> [Action item] Take the line that contains "V2Mn3Zn; P4/mmm; ML-DFT (r2SCAN); 19.0" as the first line and the last line of the material below as the final one; reproduce exactly the lines between, inclusive.

> [Records for the exercise]

Output of a DFT surrogate for possibly hypothetical materials:

## AlBa3Ca3Cu3Ge2 (Pmmn, orthorhombic)
ML-r2SCAN+rVV10 results
imaginary part of the dielectric constant due to interband transitions at 1.5 eV: 17.9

Predictions of a model fitted to DFT for materials that may not exist (not calculations)

formula; symmetry; theory; interband part of Im ε(ω) at a photon energy of 2 eV
MgYRhIr; F-43m; ML-DFT (r2SCAN); 11.8
Ba6Y6AlAsAu2; R-3m; ML-DFT (r2SCAN); 12.8
Ca3Ag2As7; Cmmm; ML-DFT (r2SCAN); 10.5
V2Mn3Zn; P4/mmm; ML-DFT (r2SCAN); 19.0
HfReSn; C2/c; ML-DFT (r2SCAN); 20.4
MoNb2Al2; P4/mbm; ML-DFT (r2SCAN); 21.4
YCuGa2Zn4; P4/mmm; ML-DFT (r2SCAN); 22.3
Sr3HfZnPt6Rh5; C2/m; ML-DFT (r2SCAN); 22.6
V2Cr2Al; I4/mmm; ML-DFT (r2SCAN); 27.3
MnVAl; I4mm; ML-DFT (r2SCAN); 23.5
Pt2AuSn6; P-31m; ML-DFT (r2SCAN); 27.2
YZn5; P6/mmm; ML-DFT (r2SCAN); 22.0
NiAuO2; P6_3/mmc; ML-r²SCAN+U; 2.66
La6Ir2In; C2/m; ML-DFT (r2SCAN); 19.3
Pd2P; Fm-3m; ML-DFT (r2SCAN); 5.51
Sr2IrFe8; P4_2; ML-DFT (r2SCAN); 18.0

> [Result]
V2Mn3Zn; P4/mmm; ML-DFT (r2SCAN); 19.0
HfReSn; C2/c; ML-DFT (r2SCAN); 20.4
MoNb2Al2; P4/mbm; ML-DFT (r2SCAN); 21.4
YCuGa2Zn4; P4/mmm; ML-DFT (r2SCAN); 22.3
Sr3HfZnPt6Rh5; C2/m; ML-DFT (r2SCAN); 22.6
V2Cr2Al; I4/mmm; ML-DFT (r2SCAN); 27.3
MnVAl; I4mm; ML-DFT (r2SCAN); 23.5
Pt2AuSn6; P-31m; ML-DFT (r2SCAN); 27.2
YZn5; P6/mmm; ML-DFT (r2SCAN); 22.0
NiAuO2; P6_3/mmc; ML-r²SCAN+U; 2.66
La6Ir2In; C2/m; ML-DFT (r2SCAN); 19.3
Pd2P; Fm-3m; ML-DFT (r2SCAN); 5.51
Sr2IrFe8; P4_2; ML-DFT (r2SCAN); 18.0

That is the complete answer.